## What is required
Give the data again, word for word.

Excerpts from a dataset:
Sr2Bi2O2Te3 in C2/m by HSE06+SOC => intrinsic carrier concentration at 600 K 1.8e+16 cm^-3, intrinsic carrier concentration at 900 K 6.5e+17 cm^-3
Sr$_{3}$Ge$_{2}$N$_{2}$ in P2$_{1}$/m by r²SCAN+SOC (remark: The undoped crystal's own electrons and holes change the coefficient by 10 μV/K or more up to 10²¹ per cm³ at 300 K, up to 10²¹ at 600 K and up to 10²¹ at 900 K, and the second set's often at heavier doping and lower temperature too. Those values, of which some even have their sign reversed, hang on the overlap, and on giving electrons and holes the same relaxation time. r2SCAN can close a real gap. HSE06 gives these bands no gap) => undoped Seebeck coefficient α at 300 K (scattering rate ∝ DOS) -7 μV/K, undoped Seebeck coefficient α at 600 K (scattering rate ∝ DOS) -14 μV/K, undoped Seebeck coefficient α at 900 K (scattering rate ∝ DOS) -21 μV/K
AgGeF$_{5}$ in C2/c, holes in the valence band by r²SCAN+SOC (remark: The holes are so heavy that they may hop rather than move in bands, which the calculation assumes) => maximum power factor divided by relaxation time at 300 K 3.1 ×10¹⁰ W/(m K² s), maximum power factor divided by relaxation time at 600 K 2.4 ×10¹⁰ W/(m K² s), maximum power factor divided by relaxation time at 900 K 1.9 ×10¹⁰ W/(m K² s)
ZnCrTi(PO4)3 in R3c by r²SCAN+U and HSE06 => stiffness matrix element C$_{11}$ 261 GPa, stiffness matrix element C$_{12}$ 120 GPa, stiffness matrix element C$_{13}$ 96.3 GPa, stiffness matrix element C$_{33}$ 220 GPa, stiffness matrix element C$_{44}$ 53.2 GPa, stiffness matrix element C$_{14}$ -4.3 GPa
CoRh$_{2}$TiO$_{6}$ in R3 by r²SCAN+U and HSE06 (remark: signs depend on the cell's orientation) => piezoelectric coefficient d$_{11}$ 2.7 pC/N, piezoelectric coefficient d$_{14}$ 2.8 pC/N, piezoelectric coefficient d$_{15}$ -11.8 pC/N, piezoelectric coefficient d$_{22}$ 1.4 pC/N, piezoelectric coefficient d$_{31}$ -2.5 pC/N, piezoelectric coefficient d$_{33}$ 2.2 pC/N
ordered GaAs$_{0.75}$P$_{0.25}$ in P$\bar{4}$3m by DFT-r2SCAN => specific heat capacity at 300 K 0.344 J/g·K
CuSeO4 in Pnma, at 300 K by DFT-r2SCAN => wavenumber below which vibrational modes carry 50% of the heat current 60 cm^-1, wavenumber below which vibrational modes carry 90% of the heat current 203 cm^-1
Ca$_{3}$Al$_{3}$N$_{5}$ in P$\bar{1}$, at 300 K by DFT-r2SCAN => median mean free path of heat-carrying phonons 52 nm, v$_{median}$ of heat-carrying phonons 4.5 km s⁻¹, median τ$_{ph}$ (heat carriers) 9.7 ps
InAlSe$_{3}$ in Cmc2$_{1}$ by DFT-r2SCAN => NLO coefficient d$_{powder}$ 11.5 pm/V, largest second-harmonic generation d coefficient for all-parallel polarisations 16.4 pm/V, Miller's delta 0.061 pm/V
RuSiP$_{3}$O$_{11}$ in R$\bar{3}$c by r²SCAN and HSE06 => wavenumber ν̃ of the most intense IR line 1130 cm^-1, highest infrared intensity among the vibrational modes 3795 km/mol, total infrared intensity 15084 km/mol, maximum polar-mode LO frequency ω$_{LO}$ 1328 cm^-1
Li2VSiO5 in P4/nmm by r²SCAN+U and HSE06 => wavenumber ν̃ of the most intense IR line 895 cm^-1, highest infrared intensity among the vibrational modes 2553 km/mol, total infrared intensity 6759 km/mol, maximum polar-mode LO frequency ω$_{LO}$ 1064 cm^-1
GaMoO$_{4}$ in I4$_{1}$md, at 300 K by r²SCAN+U => lattice thermal conductivity κ$_{L}$ in the a direction 12 W m⁻¹ K⁻¹, κ$_{lat}$ (b axis) 12 W m⁻¹ K⁻¹, κ$_{L}$ along c 12 W m⁻¹ K⁻¹
BaYCo4O7 in Cmc21 by r²SCAN+U => Co–O nearest-neighbor distance 1.85 Å, Y–O nearest-neighbor distance 2.22 Å, Ba–O nearest-neighbor distance 2.79 Å
LaBiO$_{3}$ in Pnma, CB electrons by HSE06+SOC => absolute Seebeck coefficient S(T = 600 K) at doping level N = 1e+18 cm⁻³ -765 μV/K, absolute Seebeck coefficient S(T = 600 K) at doping level N = 1e+19 cm⁻³ -567 μV/K, absolute Seebeck coefficient S(T = 600 K) at doping level N = 1e+20 cm⁻³ -369 μV/K, absolute Seebeck coefficient S(T = 600 K) at doping level N = 1e+21 cm⁻³ -171 μV/K
Sr$_{4}$Sn$_{4}$O$_{11}$ in P1, holes in the valence band by r²SCAN+SOC => absolute Seebeck coefficient S(T = 600 K) at doping level N = 1e+18 cm⁻³ 611 μV/K, absolute Seebeck coefficient S(T = 600 K) at doping level N = 1e+19 cm⁻³ 413 μV/K, absolute Seebeck coefficient S(T = 600 K) at doping level N = 1e+20 cm⁻³ 217 μV/K, absolute Seebeck coefficient S(T = 600 K) at doping level N = 1e+21 cm⁻³ 51 μV/K
CaGeS$_{2}$ in Pmc2$_{1}$, at 600 K by DFT-r2SCAN => median mean free path of heat-carrying phonons 3.9 nm, v$_{median}$ of heat-carrying phonons 2.5 km s⁻¹, median τ$_{ph}$ (heat carriers) 1.6 ps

## Task response
Sr2Bi2O2Te3 in C2/m by HSE06+SOC => intrinsic carrier concentration at 600 K 1.8e+16 cm^-3, intrinsic carrier concentration at 900 K 6.5e+17 cm^-3
Sr$_{3}$Ge$_{2}$N$_{2}$ in P2$_{1}$/m by r²SCAN+SOC (remark: The undoped crystal's own electrons and holes change the coefficient by 10 μV/K or more up to 10²¹ per cm³ at 300 K, up to 10²¹ at 600 K and up to 10²¹ at 900 K, and the second set's often at heavier doping and lower temperature too. Those values, of which some even have their sign reversed, hang on the overlap, and on giving electrons and holes the same relaxation time. r2SCAN can close a real gap. HSE06 gives these bands no gap) => undoped Seebeck coefficient α at 300 K (scattering rate ∝ DOS) -7 μV/K, undoped Seebeck coefficient α at 600 K (scattering rate ∝ DOS) -14 μV/K, undoped Seebeck coefficient α at 900 K (scattering rate ∝ DOS) -21 μV/K
AgGeF$_{5}$ in C2/c, holes in the valence band by r²SCAN+SOC (remark: The holes are so heavy that they may hop rather than move in bands, which the calculation assumes) => maximum power factor divided by relaxation time at 300 K 3.1 ×10¹⁰ W/(m K² s), maximum power factor divided by relaxation time at 600 K 2.4 ×10¹⁰ W/(m K² s), maximum power factor divided by relaxation time at 900 K 1.9 ×10¹⁰ W/(m K² s)
ZnCrTi(PO4)3 in R3c by r²SCAN+U and HSE06 => stiffness matrix element C$_{11}$ 261 GPa, stiffness matrix element C$_{12}$ 120 GPa, stiffness matrix element C$_{13}$ 96.3 GPa, stiffness matrix element C$_{33}$ 220 GPa, stiffness matrix element C$_{44}$ 53.2 GPa, stiffness matrix element C$_{14}$ -4.3 GPa
CoRh$_{2}$TiO$_{6}$ in R3 by r²SCAN+U and HSE06 (remark: signs depend on the cell's orientation) => piezoelectric coefficient d$_{11}$ 2.7 pC/N, piezoelectric coefficient d$_{14}$ 2.8 pC/N, piezoelectric coefficient d$_{15}$ -11.8 pC/N, piezoelectric coefficient d$_{22}$ 1.4 pC/N, piezoelectric coefficient d$_{31}$ -2.5 pC/N, piezoelectric coefficient d$_{33}$ 2.2 pC/N
ordered GaAs$_{0.75}$P$_{0.25}$ in P$\bar{4}$3m by DFT-r2SCAN => specific heat capacity at 300 K 0.344 J/g·K
CuSeO4 in Pnma, at 300 K by DFT-r2SCAN => wavenumber below which vibrational modes carry 50% of the heat current 60 cm^-1, wavenumber below which vibrational modes carry 90% of the heat current 203 cm^-1
Ca$_{3}$Al$_{3}$N$_{5}$ in P$\bar{1}$, at 300 K by DFT-r2SCAN => median mean free path of heat-carrying phonons 52 nm, v$_{median}$ of heat-carrying phonons 4.5 km s⁻¹, median τ$_{ph}$ (heat carriers) 9.7 ps
InAlSe$_{3}$ in Cmc2$_{1}$ by DFT-r2SCAN => NLO coefficient d$_{powder}$ 11.5 pm/V, largest second-harmonic generation d coefficient for all-parallel polarisations 16.4 pm/V, Miller's delta 0.061 pm/V
RuSiP$_{3}$O$_{11}$ in R$\bar{3}$c by r²SCAN and HSE06 => wavenumber ν̃ of the most intense IR line 1130 cm^-1, highest infrared intensity among the vibrational modes 3795 km/mol, total infrared intensity 15084 km/mol, maximum polar-mode LO frequency ω$_{LO}$ 1328 cm^-1
Li2VSiO5 in P4/nmm by r²SCAN+U and HSE06 => wavenumber ν̃ of the most intense IR line 895 cm^-1, highest infrared intensity among the vibrational modes 2553 km/mol, total infrared intensity 6759 km/mol, maximum polar-mode LO frequency ω$_{LO}$ 1064 cm^-1
GaMoO$_{4}$ in I4$_{1}$md, at 300 K by r²SCAN+U => lattice thermal conductivity κ$_{L}$ in the a direction 12 W m⁻¹ K⁻¹, κ$_{lat}$ (b axis) 12 W m⁻¹ K⁻¹, κ$_{L}$ along c 12 W m⁻¹ K⁻¹
BaYCo4O7 in Cmc21 by r²SCAN+U => Co–O nearest-neighbor distance 1.85 Å, Y–O nearest-neighbor distance 2.22 Å, Ba–O nearest-neighbor distance 2.79 Å
LaBiO$_{3}$ in Pnma, CB electrons by HSE06+SOC => absolute Seebeck coefficient S(T = 600 K) at doping level N = 1e+18 cm⁻³ -765 μV/K, absolute Seebeck coefficient S(T = 600 K) at doping level N = 1e+19 cm⁻³ -567 μV/K, absolute Seebeck coefficient S(T = 600 K) at doping level N = 1e+20 cm⁻³ -369 μV/K, absolute Seebeck coefficient S(T = 600 K) at doping level N = 1e+21 cm⁻³ -171 μV/K
Sr$_{4}$Sn$_{4}$O$_{11}$ in P1, holes in the valence band by r²SCAN+SOC => absolute Seebeck coefficient S(T = 600 K) at doping level N = 1e+18 cm⁻³ 611 μV/K, absolute Seebeck coefficient S(T = 600 K) at doping level N = 1e+19 cm⁻³ 413 μV/K, absolute Seebeck coefficient S(T = 600 K) at doping level N = 1e+20 cm⁻³ 217 μV/K, absolute Seebeck coefficient S(T = 600 K) at doping level N = 1e+21 cm⁻³ 51 μV/K
CaGeS$_{2}$ in Pmc2$_{1}$, at 600 K by DFT-r2SCAN => median mean free path of heat-carrying phonons 3.9 nm, v$_{median}$ of heat-carrying phonons 2.5 km s⁻¹, median τ$_{ph}$ (heat carriers) 1.6 ps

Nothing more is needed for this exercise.